(Problem description): Reproduce each of the entries that follow, exactly.

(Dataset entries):
::::::

First-principles data

Crystal & Space group & Theory & E$_{f}$ [eV/atom] & measured \\
\hline
Cd$_{4}$BeO$_{5}$ & P2$_{1}$ & DFT (r2SCAN) & -1.5 & - \\
Sr$_{2}$AlSbO$_{5}$ & P4/nmm & DFT (r2SCAN) & -2.7 & - \\
spinel manganese dioxide & - & r2SCAN+U & -1.8 & MnO2 (phase not stated): formation enthalpy -519.7 kJ/mol (298 K) \\
LuTaRu$_{4}$Sn$_{2}$ & R-3m & DFT (r2SCAN) & -0.5 & - \\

::::::

(Reply to the exercise):
First-principles data

Crystal & Space group & Theory & E$_{f}$ [eV/atom] & measured \\
\hline
Cd$_{4}$BeO$_{5}$ & P2$_{1}$ & DFT (r2SCAN) & -1.5 & - \\
Sr$_{2}$AlSbO$_{5}$ & P4/nmm & DFT (r2SCAN) & -2.7 & - \\
spinel manganese dioxide & - & r2SCAN+U & -1.8 & MnO2 (phase not stated): formation enthalpy -519.7 kJ/mol (298 K) \\
LuTaRu$_{4}$Sn$_{2}$ & R-3m & DFT (r2SCAN) & -0.5 & - \\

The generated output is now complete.